**Activity:** Note the line where "CHNH2 on the" appears in the data below; write it out exactly, along with every line that comes after it to the end.

**Data shown:**
First-principles data

CHNH2 on the (111) surface of platinum | rev-vdW-DF2 | shortest bond from adsorbate C to surface Pt: 2.03 Å | shortest bond from adsorbate N to surface Pt: 2.12 Å | C-H bond length within the adsorbate: 1.10 Å | C-N bond length within the adsorbate: 1.47 Å | N-H bond length within the adsorbate: 1.03 Å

Calculated properties

We ran r2SCAN on hexagonal Pd-Al compound Pd5Al (P-62m) and found that its volume-normalized absorption cross section of a small nanosphere in water (400–700 nm) is 18 μm²/μm³ and its volume-normalized absorption cross section of a small nanosphere in water (700–1350 nm) is 4.1 μm²/μm³.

**Completed task:**
CHNH2 on the (111) surface of platinum | rev-vdW-DF2 | shortest bond from adsorbate C to surface Pt: 2.03 Å | shortest bond from adsorbate N to surface Pt: 2.12 Å | C-H bond length within the adsorbate: 1.10 Å | C-N bond length within the adsorbate: 1.47 Å | N-H bond length within the adsorbate: 1.03 Å

Calculated properties

We ran r2SCAN on hexagonal Pd-Al compound Pd5Al (P-62m) and found that its volume-normalized absorption cross section of a small nanosphere in water (400–700 nm) is 18 μm²/μm³ and its volume-normalized absorption cross section of a small nanosphere in water (700–1350 nm) is 4.1 μm²/μm³.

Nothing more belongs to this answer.